- **THE TASK**:
Could you reproduce, from the records below, everything from the line with "Se 1.108 4.713 7.123" down to the line with "Th 5.54 3.442 12.215", keeping both of those lines and changing nothing?
- Opening Delimiter -
Relaxed structures: Fm-3m Pt(100) on Pnma ThSe2(100)

10 cells of Pt(100) on 2 of ThSe2(100), with [021] along [010]; the film is strained by +3.2% and +0.7% in the plane and −3.3% along its normal. The learned potential PET-MAD placed the film on the substrate, for up to three pairs of terminations. DFT then relaxed up to 6 Å on each side of the interface, with the rest of the substrate held and the rest of the film rigid, and the same atoms of each slab alone.

The interface (60 Pt, 48 Se and 24 Th atoms), relaxed in r2SCAN+rVV10:
132
Lattice="8.8648 0 0 0 9.0853 0 0 0 48" pbc="T T F"
Se 3.328 1.845 7.37
Se 7.761 1.845 7.37
Se 1.108 4.713 7.99
Se 5.541 4.713 7.99
Th 1.111 1.556 9.108
Th 5.544 1.556 9.108
Th 3.324 5.599 9.52
Th 7.756 5.599 9.52
Se 3.331 8.451 9.716
Se 7.763 8.451 9.716
Se 3.325 3.057 10.959
Se 7.757 3.057 10.959
Se 1.108 6.163 11.549
Se 5.54 6.163 11.549
Se 1.108 0.638 12.108
Se 5.541 0.638 12.108
Th 1.108 3.442 13.082
Th 5.54 3.442 13.082
Th 3.324 7.984 13.054
Th 7.757 7.984 13.054
Se 3.324 5.181 13.903
Se 7.757 5.181 13.903
Se 3.324 1.492 14.752
Se 7.757 1.492 14.752
Se 1.108 7.593 15.189
Se 5.54 7.593 15.189
Se 1.108 3.904 16.039
Se 5.54 3.904 16.039
Th 1.108 1.101 16.887
Th 5.54 1.101 16.887
Th 3.324 5.644 16.86
Th 7.757 5.644 16.86
Se 3.324 8.447 17.708
Se 7.757 8.447 17.708
Se 3.324 3.05 18.557
Se 7.757 3.05 18.557
Se 1.108 6.035 18.995
Se 5.54 6.035 18.995
Se 1.108 0.639 19.844
Se 5.54 0.639 19.844
Th 1.108 3.442 20.692
Th 5.54 3.442 20.692
Th 3.324 7.984 20.665
Th 7.757 7.984 20.665
Se 3.324 5.181 21.513
Se 7.757 5.181 21.513
Se 3.324 1.492 22.363
Se 7.757 1.492 22.363
Se 1.108 7.593 22.8
Se 5.54 7.593 22.8
Se 1.108 3.904 23.649
Se 5.54 3.904 23.649
Th 1.066 1.096 24.401
Th 3.324 5.644 24.47
Th 7.757 5.644 24.47
Th 5.592 1.145 24.597
Se 3.344 8.492 25.157
Se 7.737 8.411 25.431
Se 3.341 3.022 26.185
Se 7.727 3.067 26.206
Se 5.405 5.999 26.593
Se 1.179 6.014 26.654
Se 1.114 0.693 27.286
Se 5.561 0.626 27.627
Th 3.291 7.829 27.93
Th 1.118 3.385 28.444
Th 5.49 3.415 28.372
Th 8.038 8.145 28.639
Se 7.759 5.147 29.046
Se 3.305 5.201 29.208
Se 2.417 0.629 29.927
Se 5.495 7.52 29.958
Pt 0.22 1.046 30.81
Pt 1.085 7.497 30.862
Pt 8.277 3.633 30.974
Pt 3.072 2.528 31.059
Pt 5.687 2.843 31.065
Pt 1.798 4.906 31.084
Pt 6.545 0.287 31.175
Pt 4.851 5.467 31.193
Pt 7.482 6.55 31.22
Pt 3.694 8.305 31.374
Pt 7.441 1.969 33.02
Pt 1.163 2.926 33.037
Pt 2.017 0.236 33.131
Pt 4.672 1.163 33.095
Pt 3.853 3.894 33.123
Pt 6.536 4.676 33.143
Pt 0.257 5.625 33.106
Pt 8.306 8.369 33.112
Pt 2.872 6.509 33.168
Pt 5.595 7.443 33.179
Pt 6.496 0.201 34.999
Pt 0.28 1.112 35.009
Pt 2.928 2.042 35.018
Pt 5.612 2.892 35.017
Pt 8.264 3.795 35.013
Pt 2.033 4.724 35.029
Pt 4.707 5.643 35.049
Pt 7.373 6.537 35.027
Pt 1.157 7.467 35.045
Pt 3.824 8.396 35.02
Pt 2.051 0.196 36.894
Pt 4.711 1.104 36.894
Pt 7.37 2.013 36.894
Pt 1.165 2.921 36.894
Pt 3.825 3.83 36.894
Pt 6.484 4.739 36.894
Pt 0.279 5.647 36.894
Pt 2.938 6.556 36.894
Pt 5.597 7.464 36.894
Pt 8.257 8.373 36.894
Pt 6.485 0.195 38.79
Pt 0.28 1.104 38.79
Pt 2.939 2.012 38.79
Pt 5.599 2.921 38.79
Pt 8.258 3.829 38.79
Pt 2.053 4.738 38.79
Pt 4.712 5.646 38.79
Pt 7.372 6.555 38.79
Pt 1.166 7.464 38.79
Pt 3.826 8.372 38.79
Pt 2.053 0.197 40.64
Pt 4.712 1.106 40.64
Pt 7.372 2.014 40.64
Pt 1.166 2.923 40.64
Pt 3.826 3.831 40.64
Pt 6.485 4.74 40.64
Pt 0.28 5.648 40.64
Pt 2.939 6.557 40.64
Pt 5.599 7.465 40.64
Pt 8.258 8.374 40.64

The slab of Pnma ThSe2(100) alone (48 Se and 24 Th atoms), relaxed in r2SCAN+rVV10:
72
Lattice="8.8648 0 0 0 9.0853 0 0 0 35.84" pbc="T T F"
Se 3.328 1.845 6.504
Se 7.761 1.845 6.504
Se 1.108 4.713 7.123
Se 5.541 4.713 7.123
Th 1.111 1.556 8.241
Th 5.544 1.556 8.241
Th 3.324 5.599 8.653
Th 7.756 5.599 8.653
Se 3.331 8.451 8.85
Se 7.763 8.451 8.85
Se 3.325 3.057 10.092
Se 7.757 3.057 10.092
Se 1.108 6.163 10.682
Se 5.54 6.163 10.682
Se 1.108 0.638 11.241
Se 5.541 0.638 11.241
Th 1.108 3.442 12.215
Th 5.54 3.442 12.215
Th 3.324 7.984 12.188
Th 7.757 7.984 12.188
Se 3.324 5.181 13.036
Se 7.757 5.181 13.036
Se 3.324 1.492 13.885
Se 7.757 1.492 13.885
Se 1.108 7.593 14.323
Se 5.54 7.593 14.323
Se 1.108 3.904 15.172
Se 5.54 3.904 15.172
Th 1.108 1.101 16.02
Th 5.54 1.101 16.02
Th 3.324 5.644 15.993
Th 7.757 5.644 15.993
Se 3.324 8.447 16.841
Se 7.757 8.447 16.841
Se 3.324 3.05 17.691
Se 7.757 3.05 17.691
Se 1.108 6.035 18.128
Se 5.54 6.035 18.128
Se 1.108 0.639 18.977
Se 5.54 0.639 18.977
Th 1.108 3.442 19.826
Th 5.54 3.442 19.826
Th 3.324 7.984 19.798
Th 7.757 7.984 19.798
Se 3.324 5.181 20.647
Se 7.757 5.181 20.647
Se 3.324 1.492 21.496
Se 7.757 1.492 21.496
Se 1.108 7.593 21.933
Se 5.54 7.593 21.933
Se 1.108 3.904 22.783
Se 5.54 3.904 22.783
Th 1.09 1.125 23.637
Th 3.324 5.644 23.604
Th 7.757 5.644 23.604
Th 5.574 1.094 23.677
Se 7.821 8.431 24.466
Se 3.272 8.489 24.64
Se 3.286 2.986 25.204
Se 7.849 2.973 25.208
Se 0.989 5.95 25.717
Se 5.565 6.017 25.712
Se 5.835 0.736 26.634
Th 7.627 7.477 27.316
Se 0.802 0.431 27.377
Th 1.219 3.43 27.369
Th 5.334 3.535 27.396
Th 3.583 8.33 27.641
Se 3.199 5.355 28.353
Se 7.757 4.655 28.606
Se 3.413 1.962 28.873
Se 5.752 7.761 29.343

The strained slab of Fm-3m Pt(100) alone (60 Pt atoms), relaxed in r2SCAN+rVV10:
60
Lattice="8.8648 0 0 0 9.0853 0 0 0 22.4" pbc="T T F"
Pt 6.459 0.187 6.543
Pt 0.253 1.095 6.543
Pt 2.913 2.004 6.543
Pt 5.573 2.913 6.543
Pt 8.233 3.82 6.543
Pt 2.027 4.727 6.543
Pt 4.687 5.634 6.543
Pt 7.347 6.544 6.543
Pt 1.141 7.454 6.543
Pt 3.8 8.364 6.543
Pt 2.026 0.185 8.392
Pt 4.686 1.094 8.392
Pt 7.345 2.003 8.393
Pt 1.14 2.911 8.393
Pt 3.799 3.819 8.393
Pt 6.459 4.728 8.393
Pt 0.254 5.637 8.392
Pt 2.913 6.545 8.391
Pt 5.572 7.453 8.391
Pt 8.232 8.362 8.391
Pt 6.458 0.184 10.269
Pt 0.253 1.093 10.269
Pt 2.912 2.001 10.269
Pt 5.572 2.91 10.269
Pt 8.232 3.819 10.269
Pt 2.026 4.728 10.269
Pt 4.686 5.636 10.269
Pt 7.345 6.545 10.269
Pt 1.14 7.453 10.269
Pt 3.799 8.361 10.269
Pt 2.026 0.185 12.147
Pt 4.686 1.093 12.147
Pt 7.345 2.002 12.147
Pt 1.139 2.91 12.147
Pt 3.799 3.819 12.147
Pt 6.458 4.727 12.147
Pt 0.253 5.636 12.147
Pt 2.912 6.544 12.147
Pt 5.572 7.453 12.147
Pt 8.231 8.361 12.147
Pt 6.46 0.184 14.044
Pt 0.254 1.093 14.044
Pt 2.914 2.001 14.044
Pt 5.573 2.91 14.044
Pt 8.233 3.818 14.044
Pt 2.027 4.727 14.044
Pt 4.687 5.635 14.044
Pt 7.346 6.544 14.044
Pt 1.141 7.452 14.044
Pt 3.8 8.361 14.044
Pt 2.027 0.186 15.893
Pt 4.687 1.094 15.893
Pt 7.346 2.003 15.893
Pt 1.141 2.911 15.893
Pt 3.8 3.82 15.893
Pt 6.46 4.728 15.893
Pt 0.254 5.637 15.893
Pt 2.914 6.545 15.893
Pt 5.573 7.454 15.893
Pt 8.232 8.363 15.893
- Closing Delimiter -
- **RESPONSE BELOW**:
Se 1.108 4.713 7.123
Se 5.541 4.713 7.123
Th 1.111 1.556 8.241
Th 5.544 1.556 8.241
Th 3.324 5.599 8.653
Th 7.756 5.599 8.653
Se 3.331 8.451 8.85
Se 7.763 8.451 8.85
Se 3.325 3.057 10.092
Se 7.757 3.057 10.092
Se 1.108 6.163 10.682
Se 5.54 6.163 10.682
Se 1.108 0.638 11.241
Se 5.541 0.638 11.241
Th 1.108 3.442 12.215
Th 5.54 3.442 12.215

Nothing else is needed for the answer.